### WHAT THE EXERCISE ASKS:
Please return every line from the entries that has the string "moment" in it.

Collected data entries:
DFT results

gaseous WCl2Br3⁻, triplet, anion of: tribromodichlorotungsten | ωB97X-D3(BJ) | maximum Br-W-Cl angle: 120 ° | Cl–W–Cl interatomic angle: 120 °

Calculated properties

Task: estimate the MACE-MPA-0 (machine-learned potential) result for intermetallic Ag$_{2}$CuAlSn in No. 42 (remark: doubtful: it includes the strain energy of another functional's geometry).
Answer: Ag$_{2}$CuSn$_{2}$–Ag$_{2}$CuAl$_{2}$ mixing energy (I4/mmm endmembers as reference) 64.64 meV/atom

crystal, symmetry, system, theory, remark, "orbital contribution to the transverse MR ratio (3-axis avg., B·λ = 100 T·nm) [%]", "orbital contribution to the transverse MR ratio (3-axis avg., B·λ = 1000 T·nm) [%]", orbital Δρ∥/ρ0 averaged over three axes at Bℓ = 100 T·nm [%], orbital Δρ∥/ρ0 averaged over three axes at Bℓ = 1000 T·nm [%]
MgZr2, R-3m, r2SCAN structure, HSE06 + Boltzmann transport with a constant mean free path, not checked against measurements, 0.58, 33, 0.52, 25
NiTe, R-3m, r2SCAN structure, r²SCAN + Boltzmann transport with a constant mean free path, "not checked against measurements; without dispersion, so weakly bound layers or chains may lie too far apart", 0.57, 20, 0.23, 8.2
PdAsSe, P213, r2SCAN structure, r²SCAN+SOC + Boltzmann transport with a constant mean free path, not checked against measurements, 1.7, 45, 0.57, 13
TiPdGe, Pnma, "r2SCAN structure, axes b < a < c", LAK + Boltzmann transport with a constant mean free path, "not checked against measurements; its Fermi surface is small, so slight doping could change this greatly", 6.0, 210, 0.95, 17
AuInLi2, F-43m, r2SCAN structure, r²SCAN+SOC + Boltzmann transport with a constant mean free path, not checked against measurements, 0.34, 16, 0.24, 9.2
C15 Ir2Sc, Fd-3m, r2SCAN structure, r²SCAN + Boltzmann transport with a constant mean free path, not checked against measurements; the lattice has imaginary phonons at 295 K in one or more functionals, 4.4, 93, 1.3, 18
LaRhSi, P213, r2SCAN structure, HSE06 + Boltzmann transport with a constant mean free path, not checked against measurements, 0.59, 39, 0.26, 11
C2Lu2Re, Pnma, "r2SCAN structure, axes b < a < c", r²SCAN+SOC + Boltzmann transport with a constant mean free path, not checked against measurements, 2.0, 45, 0.45, 11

Calculated properties

Task: estimate the r2SCAN+rVV10 result for BaPb(BO3)2 [R-3].
Answer: density 5.66 g/cc, decomposition energy ΔEd (compound minus competing phases) 9 meV/atom and energy of cohesion 5.87 eV/atom

Task: estimate the HSE06 hybrid DFT result for Zr8O2N3 [R-3m].
Answer: density 7.00 g/cc and decomposition energy ΔEd (compound minus competing phases) 119 meV/atom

- β-Si3N4, C(i), charge 0, spin 1, about Cs symmetry, nucleus: N with 3 Si at 1.72 to 1.74 Å, 4.03 Å from the atom with the most spin, mean of 2 alike: r2SCAN on HSE06 geometries (remark: in a test radical the isotropic part was over 25% off the all-electron value) a_iso(¹⁴N) 1.45 MHz, ¹⁴N anisotropic hyperfine constant b (A∥ = a + 2b) 0.48 MHz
Calculated properties

Within r²SCAN, Li3CmSb2 (space group P-3m1) is found to have a formation energy with SOC of -0.920 eV per atom and a DOS(EF) (with SOC) of 0.04 per eV per atom.

yttrium manganese aluminum sulfide (YMnAlS4) (space group Imma) was studied in r²SCAN, where its C44 equals 39.0 GPa, its C55 equals 40.0 GPa and its C66 equals 27.9 GPa.

zirconium iridium boride (ZrIr3B4) (space group P6_3/m) was studied in r²SCAN, where its wavelength of the reflectance dip equals 460 nm and its reflectivity at the dip wavelength equals 45 %.

Within r²SCAN, the Mg-Pt-Zn compound MgPtZn (space group Imma) is found to have an incompressibility of 128 GPa.

manganese hafnium nitride (MnHfN2) (space group I4_1/amd) was studied in r²SCAN, where its DOS(EF) (with SOC) equals 0.16 per eV per atom and its cohesive energy per atom with spin-orbit coupling (SOC) equals 6.03 eV per atom.

Within r2SCAN+rVV10 shifted to the HSE06 gap, cesium lithium thallium chloride (Cs2LiTlCl6) (space group Fm-3m) is found to have a long-wavelength index of refraction of 1.83, an optical permittivity ε_opt of 3.35, a refractive index n (λ = 589 nm) of 1.89, a V-number of 17, a direct optical absorption onset E_onset at 1 μm⁻¹ of 3.17 eV and a computed optical absorption onset relative to Eg of 0.29 eV.

the Gd-Zn-Ga compound GdZnGa (space group P6_3/mmc) was studied in r²SCAN, where its L* value equals 74, its color coordinate a* equals 4, its color parameter b* equals 3 and its CIELAB chroma C* equals 5.

Within r2SCAN+rVV10, Ba4PdBi8 (space group Pmm2) is found to have an electron occupation of the 5p subshell per barium atom of 6.0, an occupied Ba 5p band center relative to the Fermi level of -13.86 eV, an electron occupation of the 4d subshell per palladium atom of 9.4, an occupied Pd 4d band center relative to the Fermi level of -3.27 eV, an electron occupation of the 6s subshell per bismuth atom of 1.9 and an occupied Bi 6s band center relative to the Fermi level of -10.74 eV.

Within r²SCAN, the Ti-V compound Ti4V3 (space group P2_1/m) is found to have a PDOS(EF) of titanium 3d orbitals per eV per atom of Ti of 0.80 and a PDOS(EF) of vanadium 3d orbitals per eV per atom of V of 0.58.

Within r²SCAN, the Hf-Co-Sn compound HfCo4Sn (space group F-43m) is found to have a net spin moment of 1.00 μB/atom.

europium aluminum germanide (EuAl2Ge) (space group Pnma) was studied in r²SCAN, where its net spin moment equals 0.00 μB/atom.

thallium calcium magnesium bromide (Tl2CaMgBr6) (space group R-3) was studied in r2SCAN + spin-orbit coupling, where its SOC-induced valence-band spin splitting equals 0.00 meV, its α (VB spin splitting) equals 0.00 eV Å, its SOC-induced conduction-band spin splitting equals 0.00 meV and its spin-splitting coefficient α for conduction electrons equals 0.00 eV Å.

Simulation summary

LAK on r2SCAN geometries run on amorphous ternary oxide containing indium and zinc in a mole ratio of 1 to 5, O atom (bonded to 1 In and 3 Zn; 3.27 Å from the defect) at an O vacancy (charge +2; the missing O was bonded to 3 In; nearest metals In at 2.1 Å, In at 2.3 Å, In at 2.9 Å, Zn at 2.9 Å and Zn at 3.1 Å) (remark: such values missed their lab check; a learned potential made the glass; includes a lasting rearrangement of the glass) finished: oxygen-17 quadrupolar coupling C_Q = 1.62 MHz
RPBE//rev-vdW-DF2 run on acac* + H2O* → Hacac* + OH* on Ru(10-15), Hacac: acetylacetone (enol), acac: acetylacetonate finished: activation energy relative to the separately adsorbed reactants = 0.79 eV
r2SCAN-D4//ωB97X-D3(BJ) run on reaction AlF2Cl(g) + e⁻ → AlF2⁺(g) + Cl(g) + 2e⁻ (remark: not checked against measurements) finished: thermochemical threshold E_th(0 K) = 13.70 eV
LAK ΔSCF on r2SCAN geometries run on a-InGaZnO4, O atom (of a hydroxyl; neighbours Zn at 1.98 Å (which has 5 O), Zn at 2.14 Å (5 O), In at 2.36 Å (6 O); H at 0.967 Å; 0.97 Å from the defect) at interstitial H (charge -1; as a hydroxyl; nearest metals Zn at 2.5 Å, Zn at 2.5 Å, Ga at 2.7 Å, In at 2.9 Å and Ga at 3.0 Å) (remark: a learned potential made the glass; it may ionize in a larger cell; metals trap two of the electrons, and in HSE06 such forms are almost never as stable as charge +1; without the cell's charged background, about 0.2 eV higher per unit of positive charge) finished: ΔE_B(O 1s) with respect to the pristine-film O average = 1.15 eV
CCSD(T)//PBE0-D3(BJ) run on the gas-phase reaction ZrEt(OMe)3 → Zr(OMe)3 + Et (remark: not checked against measurements) finished: bond dissociation enthalpy, ΔH_298 = 275.0 kJ mol⁻¹
ωB97X-D3(BJ) run on gaseous VF3, name: vanadium trifluoride finished: zero-point energy correction = 0.161 eV
scalar-relativistic PBE0 run on isolated neutral S–Ni atom pair, collision: head-on, energy: CM frame, electronic state: lowest found (remark: not checked against measurements) finished: distance of closest approach at 1000 eV = 0.4739 Å, distance of closest approach at 3000 eV = 0.3185 Å
r2SCAN + T-matrix and Boltzmann transport run on 4H-SiC [P63mc], F on C's site, 4H polytype, hexagonal (h) C site, charge -1, F relaxed off the site, no free-carrier scattering, 1e20 defects/cm³, averaged over directions (remark: this method missed its lab check on dopants that give free carriers; the defect's scattering is probably a little low) finished: LTC at 300 K with the defect modelled solely by changes in interatomic force constants = 173 W/(m·K)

Calculated properties

Calculations on a neutral Hf vacancy (site 3 of 3) in Hf3TaS7Se [P3m1] (36-atom cell, from the pure elements) with r2SCAN meta-GGA (remark: doubtful: it includes the strain energy of another functional's geometry) yield a formation enthalpy of 7.60 eV.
{"formula": "LaMgY", "sg": "I4mm, #107", "xc": "BEEF-vdW", "energy of formation [eV per atom]": -0.05}
{"formula": "BaBiK", "sg": "F4̄3m, #216", "xc": "DFT (PBEsol)", "shear modulus (Hill average) [GPa]": 8.92, "Young's modulus (Hill average) [GPa]": 23.13, "elastic constant C11 [GPa]": 33.38, "elastic constant C12 [GPa]": 11.64, "elastic constant C44 [GPa]": 7.82, "highest zone-centre vibration of the computed cell [cm⁻¹]": 109.8}
{"formula": "HfPd₂Pt", "sg": "P4/mmm, #123", "xc": "PET-OMAD-S (machine-learned potential)", "elastic constant C44 [GPa]": 114.0, "Poisson's ratio (Hill average)": 0.286, "longitudinal speed of sound in a polycrystal [km/s]": 4.573, "transverse speed of sound in a polycrystal [km/s]": 2.501, "elastic Debye temperature [K]": 332.6}
{"formula": "MoNTi", "sg": "P4/nmm, #129", "xc": "AM05", "calculated band gap [eV]": 0.00}
{"formula": "RbTlCuAuI4", "sg": "C2", "case": "+1% uniaxial strain along [100]", "xc": "HSE12s", "volume [Å³ per atom]": 42.4}
{"formula": "AgBr₂ClPb", "sg": "Pm, #6", "xc": "DFT (PBEsol)", "mean distance from Cl to its nearest neighbour [Å]": 2.664}
{"formula": "AgBr₆LiTe", "sg": "R3, #146", "xc": "HSE06+D3", "density [g/cm³]": 4.500, "mean distance to the nearest neighbour [Å]": 2.727, "lattice constant a [Å]": 6.924, "lattice constant c [Å]": 19.25, "mean distance from Ag to its 6 nearest neighbours [Å]": 2.891, "mean distance from Li to its 6 nearest neighbours [Å]": 2.759}
{"formula": "Hf₃Se", "sg": "Cmcm, #63", "xc": "r2SCAN meta-GGA", "lowest optical phonon at the zone centre (negative if imaginary) [cm⁻¹]": 70.14}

### SOLUTION TO THE PROBLEM:
Within r²SCAN, the Hf-Co-Sn compound HfCo4Sn (space group F-43m) is found to have a net spin moment of 1.00 μB/atom.
europium aluminum germanide (EuAl2Ge) (space group Pnma) was studied in r²SCAN, where its net spin moment equals 0.00 μB/atom.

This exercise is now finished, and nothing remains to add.